▸ TASK GOAL:
Search the records below for the word "hole". Copy each line where it occurs.

[[ WORKING DATA open ]]

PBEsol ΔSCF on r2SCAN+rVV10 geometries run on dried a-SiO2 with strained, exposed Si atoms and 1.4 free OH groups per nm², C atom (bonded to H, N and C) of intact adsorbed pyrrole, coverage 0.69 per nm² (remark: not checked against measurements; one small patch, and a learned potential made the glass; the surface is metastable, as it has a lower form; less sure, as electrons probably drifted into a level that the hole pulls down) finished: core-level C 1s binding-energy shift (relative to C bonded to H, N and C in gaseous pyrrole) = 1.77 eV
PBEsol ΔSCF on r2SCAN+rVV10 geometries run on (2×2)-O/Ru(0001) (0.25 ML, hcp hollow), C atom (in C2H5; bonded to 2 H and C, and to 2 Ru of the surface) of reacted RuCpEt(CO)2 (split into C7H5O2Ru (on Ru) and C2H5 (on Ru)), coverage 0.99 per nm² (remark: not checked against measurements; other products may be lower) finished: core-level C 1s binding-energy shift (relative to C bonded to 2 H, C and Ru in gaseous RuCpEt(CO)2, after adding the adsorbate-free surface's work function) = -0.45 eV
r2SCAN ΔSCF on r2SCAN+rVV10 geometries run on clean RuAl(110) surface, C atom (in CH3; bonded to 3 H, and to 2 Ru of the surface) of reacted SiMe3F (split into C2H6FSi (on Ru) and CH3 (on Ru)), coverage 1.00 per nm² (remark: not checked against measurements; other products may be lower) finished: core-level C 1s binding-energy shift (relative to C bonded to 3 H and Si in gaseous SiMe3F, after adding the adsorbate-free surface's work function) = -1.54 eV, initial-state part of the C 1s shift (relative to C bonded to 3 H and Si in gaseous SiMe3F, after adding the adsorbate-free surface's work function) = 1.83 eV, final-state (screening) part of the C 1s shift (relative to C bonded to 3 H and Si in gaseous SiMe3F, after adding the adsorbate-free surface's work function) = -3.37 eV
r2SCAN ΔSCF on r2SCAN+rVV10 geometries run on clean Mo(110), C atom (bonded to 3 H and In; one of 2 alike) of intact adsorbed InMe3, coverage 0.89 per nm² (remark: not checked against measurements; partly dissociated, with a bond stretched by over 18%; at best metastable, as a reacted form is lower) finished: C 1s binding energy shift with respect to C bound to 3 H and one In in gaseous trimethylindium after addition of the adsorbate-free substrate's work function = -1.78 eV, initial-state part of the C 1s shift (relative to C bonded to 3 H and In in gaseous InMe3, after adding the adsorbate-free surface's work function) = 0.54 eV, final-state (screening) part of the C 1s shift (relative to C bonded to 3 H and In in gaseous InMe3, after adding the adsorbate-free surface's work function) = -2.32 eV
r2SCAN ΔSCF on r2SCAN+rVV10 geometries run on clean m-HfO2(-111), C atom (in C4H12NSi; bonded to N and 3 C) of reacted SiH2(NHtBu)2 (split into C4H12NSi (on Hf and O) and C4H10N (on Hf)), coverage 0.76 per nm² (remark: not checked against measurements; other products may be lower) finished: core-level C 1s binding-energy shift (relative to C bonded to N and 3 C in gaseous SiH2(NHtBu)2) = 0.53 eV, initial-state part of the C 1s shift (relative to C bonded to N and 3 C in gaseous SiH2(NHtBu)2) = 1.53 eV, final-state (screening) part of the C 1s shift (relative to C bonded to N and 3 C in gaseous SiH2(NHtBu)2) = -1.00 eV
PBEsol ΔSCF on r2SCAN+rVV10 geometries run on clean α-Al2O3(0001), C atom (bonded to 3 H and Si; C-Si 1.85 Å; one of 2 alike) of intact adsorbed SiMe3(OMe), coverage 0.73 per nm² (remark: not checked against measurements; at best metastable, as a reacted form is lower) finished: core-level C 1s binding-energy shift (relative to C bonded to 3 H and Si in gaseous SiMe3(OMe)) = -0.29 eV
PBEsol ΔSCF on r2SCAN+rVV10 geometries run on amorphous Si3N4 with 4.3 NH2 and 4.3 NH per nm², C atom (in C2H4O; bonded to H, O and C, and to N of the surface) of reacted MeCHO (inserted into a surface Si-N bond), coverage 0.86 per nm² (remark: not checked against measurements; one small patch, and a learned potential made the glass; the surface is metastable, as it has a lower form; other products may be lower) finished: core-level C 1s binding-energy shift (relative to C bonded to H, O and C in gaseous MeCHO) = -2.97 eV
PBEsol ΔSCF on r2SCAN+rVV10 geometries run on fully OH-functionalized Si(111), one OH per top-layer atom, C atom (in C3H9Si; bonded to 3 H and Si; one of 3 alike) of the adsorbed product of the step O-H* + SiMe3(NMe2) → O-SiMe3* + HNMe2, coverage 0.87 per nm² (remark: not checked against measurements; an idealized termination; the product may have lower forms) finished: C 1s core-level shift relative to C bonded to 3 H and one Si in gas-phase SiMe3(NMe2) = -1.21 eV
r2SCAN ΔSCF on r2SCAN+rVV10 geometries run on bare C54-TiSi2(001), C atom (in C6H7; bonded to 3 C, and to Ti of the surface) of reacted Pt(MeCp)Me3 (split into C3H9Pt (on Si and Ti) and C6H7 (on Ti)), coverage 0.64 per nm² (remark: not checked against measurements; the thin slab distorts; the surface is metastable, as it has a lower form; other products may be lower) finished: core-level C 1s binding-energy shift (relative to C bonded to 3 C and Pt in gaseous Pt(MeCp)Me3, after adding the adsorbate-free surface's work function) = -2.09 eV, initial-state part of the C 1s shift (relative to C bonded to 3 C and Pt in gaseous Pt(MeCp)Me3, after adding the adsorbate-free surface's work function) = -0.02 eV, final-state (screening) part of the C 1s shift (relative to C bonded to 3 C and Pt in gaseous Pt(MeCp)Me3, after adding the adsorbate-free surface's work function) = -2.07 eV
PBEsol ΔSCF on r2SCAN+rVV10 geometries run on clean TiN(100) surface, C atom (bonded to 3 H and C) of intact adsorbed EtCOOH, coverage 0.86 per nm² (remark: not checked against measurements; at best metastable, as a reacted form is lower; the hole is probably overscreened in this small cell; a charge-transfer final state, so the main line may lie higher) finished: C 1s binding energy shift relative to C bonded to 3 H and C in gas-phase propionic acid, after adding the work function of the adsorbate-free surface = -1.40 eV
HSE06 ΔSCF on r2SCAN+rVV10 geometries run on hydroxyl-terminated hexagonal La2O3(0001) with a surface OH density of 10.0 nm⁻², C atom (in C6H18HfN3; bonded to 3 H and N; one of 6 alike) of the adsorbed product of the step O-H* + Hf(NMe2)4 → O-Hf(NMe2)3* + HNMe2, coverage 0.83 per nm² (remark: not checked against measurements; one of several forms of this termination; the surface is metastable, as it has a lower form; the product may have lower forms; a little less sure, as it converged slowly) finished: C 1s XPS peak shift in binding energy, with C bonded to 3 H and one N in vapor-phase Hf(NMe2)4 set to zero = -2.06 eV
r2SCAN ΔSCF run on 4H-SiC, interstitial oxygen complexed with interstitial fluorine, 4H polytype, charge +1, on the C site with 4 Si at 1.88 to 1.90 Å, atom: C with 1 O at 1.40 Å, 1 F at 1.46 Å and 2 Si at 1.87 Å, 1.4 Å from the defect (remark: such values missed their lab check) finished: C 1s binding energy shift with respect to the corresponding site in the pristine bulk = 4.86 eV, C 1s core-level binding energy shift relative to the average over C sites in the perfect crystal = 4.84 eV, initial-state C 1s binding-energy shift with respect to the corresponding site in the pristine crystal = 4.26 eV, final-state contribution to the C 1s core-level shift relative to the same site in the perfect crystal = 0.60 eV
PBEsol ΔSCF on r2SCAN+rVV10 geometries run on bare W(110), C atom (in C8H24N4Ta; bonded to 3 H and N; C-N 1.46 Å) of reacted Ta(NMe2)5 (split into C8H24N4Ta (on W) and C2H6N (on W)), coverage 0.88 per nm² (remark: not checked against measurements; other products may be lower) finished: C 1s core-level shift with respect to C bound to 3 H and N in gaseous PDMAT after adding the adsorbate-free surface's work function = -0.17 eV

[[ WORKING DATA closed ]]

▸ RESPONSE:
PBEsol ΔSCF on r2SCAN+rVV10 geometries run on dried a-SiO2 with strained, exposed Si atoms and 1.4 free OH groups per nm², C atom (bonded to H, N and C) of intact adsorbed pyrrole, coverage 0.69 per nm² (remark: not checked against measurements; one small patch, and a learned potential made the glass; the surface is metastable, as it has a lower form; less sure, as electrons probably drifted into a level that the hole pulls down) finished: core-level C 1s binding-energy shift (relative to C bonded to H, N and C in gaseous pyrrole) = 1.77 eV
PBEsol ΔSCF on r2SCAN+rVV10 geometries run on clean TiN(100) surface, C atom (bonded to 3 H and C) of intact adsorbed EtCOOH, coverage 0.86 per nm² (remark: not checked against measurements; at best metastable, as a reacted form is lower; the hole is probably overscreened in this small cell; a charge-transfer final state, so the main line may lie higher) finished: C 1s binding energy shift relative to C bonded to 3 H and C in gas-phase propionic acid, after adding the work function of the adsorbate-free surface = -1.40 eV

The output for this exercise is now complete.